◆ **REQUIREMENT**
Set all of the entries down again precisely as they are written.

(Stored items)
According to DFT-r2SCAN, TiCo2Si(110) (space group Fm-3m) has a surface energy γ of 2.42 J m⁻².
According to DFT-HSE06, Tl2CdGeTe4 (space group I-42m) has a calculated min. direct gap of 0.76 eV.
According to strained cells' levels (r2SCAN, without spin-orbit coupling), BaSiP2 (space group C2/c) has a hole deformation potential of 1.9 eV.
At the r2SCAN, without spin-orbit coupling, over all directions level, Al2Ge2O7 (space group C2/c) shows an electron effective mass m* of 0.41 m_0.
At the DFT-r2SCAN level, Al7Sr2Ge(112) (space group P4mm) shows a surface energy γ of 0.74 J m⁻².
According to DFT-r2SCAN, CdI2-type YbI2 (space group P-3m1) has a heat of formation of -1.76 eV/atom.
According to Boltzmann equation in r2SCAN, GaTmO3 (space group P63cm) has a wave-like tunneling fraction of the lattice thermal conductivity at room temperature from the Boltzmann transport equation with r2SCAN of 3.97 %, a κ_ph anisotropy ratio (max/min, 300 K, r2SCAN-BTE) of 1.22, a lattice contribution to the thermal conductivity along the least conducting axis at room temperature, calculated by solving the BTE with the r²SCAN functional of 14.42 W m⁻¹ K⁻¹, an average frequency-normalised phonon linewidth at room temperature (Boltzmann transport, r2SCAN) of 1.92 % and a r2SCAN direction-averaged lattice thermal conductivity κ_L at room temperature of 15.5 W m⁻¹ K⁻¹.
According to AMSET without the carriers' screening of phonons (r2SCAN's bands fitted to HSE06's, with spin-orbit coupling), Zn2TeS (space group Cm) has a POP share of the total electron scattering rate at 600 K (pure crystal) of 96 %, a best-to-worst-axis S²σ ratio at 600 K from AMSET, at the electron concentration that maximizes the best-axis S²σ of 1.0, an n-type PF_max at 600 K (AMSET, best axis) of 4.7 μW/(cm K²), an AMSET n-type conductivity at 600 K for n = 10¹⁹ cm⁻³ of 143 S/cm and an AMSET carrier mobility at an n-type doping level of 10¹⁹ cm⁻³ and T = 600 K of 89 cm² V⁻¹ s⁻¹.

◆ **COMPLETED TASK**
According to DFT-r2SCAN, TiCo2Si(110) (space group Fm-3m) has a surface energy γ of 2.42 J m⁻².
According to DFT-HSE06, Tl2CdGeTe4 (space group I-42m) has a calculated min. direct gap of 0.76 eV.
According to strained cells' levels (r2SCAN, without spin-orbit coupling), BaSiP2 (space group C2/c) has a hole deformation potential of 1.9 eV.
At the r2SCAN, without spin-orbit coupling, over all directions level, Al2Ge2O7 (space group C2/c) shows an electron effective mass m* of 0.41 m_0.
At the DFT-r2SCAN level, Al7Sr2Ge(112) (space group P4mm) shows a surface energy γ of 0.74 J m⁻².
According to DFT-r2SCAN, CdI2-type YbI2 (space group P-3m1) has a heat of formation of -1.76 eV/atom.
According to Boltzmann equation in r2SCAN, GaTmO3 (space group P63cm) has a wave-like tunneling fraction of the lattice thermal conductivity at room temperature from the Boltzmann transport equation with r2SCAN of 3.97 %, a κ_ph anisotropy ratio (max/min, 300 K, r2SCAN-BTE) of 1.22, a lattice contribution to the thermal conductivity along the least conducting axis at room temperature, calculated by solving the BTE with the r²SCAN functional of 14.42 W m⁻¹ K⁻¹, an average frequency-normalised phonon linewidth at room temperature (Boltzmann transport, r2SCAN) of 1.92 % and a r2SCAN direction-averaged lattice thermal conductivity κ_L at room temperature of 15.5 W m⁻¹ K⁻¹.
According to AMSET without the carriers' screening of phonons (r2SCAN's bands fitted to HSE06's, with spin-orbit coupling), Zn2TeS (space group Cm) has a POP share of the total electron scattering rate at 600 K (pure crystal) of 96 %, a best-to-worst-axis S²σ ratio at 600 K from AMSET, at the electron concentration that maximizes the best-axis S²σ of 1.0, an n-type PF_max at 600 K (AMSET, best axis) of 4.7 μW/(cm K²), an AMSET n-type conductivity at 600 K for n = 10¹⁹ cm⁻³ of 143 S/cm and an AMSET carrier mobility at an n-type doping level of 10¹⁹ cm⁻³ and T = 600 K of 89 cm² V⁻¹ s⁻¹.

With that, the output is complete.